» **WHAT YOU ARE ASKED TO DO**
Each line from the one containing "YbCuSO: 2.4, 290, 475, 14.86, 110" onward, through the end of the entries, is to be transcribed exactly; nothing else is to be included.

*** INFORMATION PROVIDED Section Begins ***

Estimates, from a fitted model

# ML-estimated room-temperature thermal conductivity [W/(m K)]; ML-estimated Debye characteristic temperature [K]; ML-estimated highest phonon frequency [cm⁻¹]; ML-estimated volume per atom V₀ [Å³]; ML-estimated elastic modulus E [GPa]
Cu3NbS2.9Se1.1: 2.9, 280, 423, 20.8, 65
Zr6NaSb2: 9, 270, 266, 22.6, 120
YbCuSO: 2.4, 290, 475, 14.86, 110
LiAlSn2O6: 7.4, 580, 799, 10.61, 230
Sm6Ni(SnS7)2 [P6_3]: 0.9, 270, 380, 22.0, 77
NiGeN2: 27, 580, 782, 10.12, 290
Fe2Ge3O8: 4.9, 520, 801, 10.81, 170
ordered Ca2Sn0.75Ge0.25: 1.0, 270, 213, 31.0, 49
Sr3Sb4P6: 1.4, 240, 374, 25.7, 60
La1.05Y0.95Zr2O7: 1.6, 530, 782, 13.73, 220
LiY0.4Lu0.6F4: 4.1, 380, 494, 11.75, 90
Ca5Ga2Sb6: 1.4, 240, 234, 28.9, 62
MnSbAsSe4: 1.2, 170, 264, 25.5, 33
GaSn0.02Ge0.98S3: 2.2, 250, 433, 21.4, 50
Mn3SiBiO4: 2.4, 320, 810, 14.62, 90
CrRh3: 57, 480, 239, 13.50, 350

*** INFORMATION PROVIDED Section Ends ***

» **RESULT OF THIS EXERCISE**
YbCuSO: 2.4, 290, 475, 14.86, 110
LiAlSn2O6: 7.4, 580, 799, 10.61, 230
Sm6Ni(SnS7)2 [P6_3]: 0.9, 270, 380, 22.0, 77
NiGeN2: 27, 580, 782, 10.12, 290
Fe2Ge3O8: 4.9, 520, 801, 10.81, 170
ordered Ca2Sn0.75Ge0.25: 1.0, 270, 213, 31.0, 49
Sr3Sb4P6: 1.4, 240, 374, 25.7, 60
La1.05Y0.95Zr2O7: 1.6, 530, 782, 13.73, 220
LiY0.4Lu0.6F4: 4.1, 380, 494, 11.75, 90
Ca5Ga2Sb6: 1.4, 240, 234, 28.9, 62
MnSbAsSe4: 1.2, 170, 264, 25.5, 33
GaSn0.02Ge0.98S3: 2.2, 250, 433, 21.4, 50
Mn3SiBiO4: 2.4, 320, 810, 14.62, 90
CrRh3: 57, 480, 239, 13.50, 350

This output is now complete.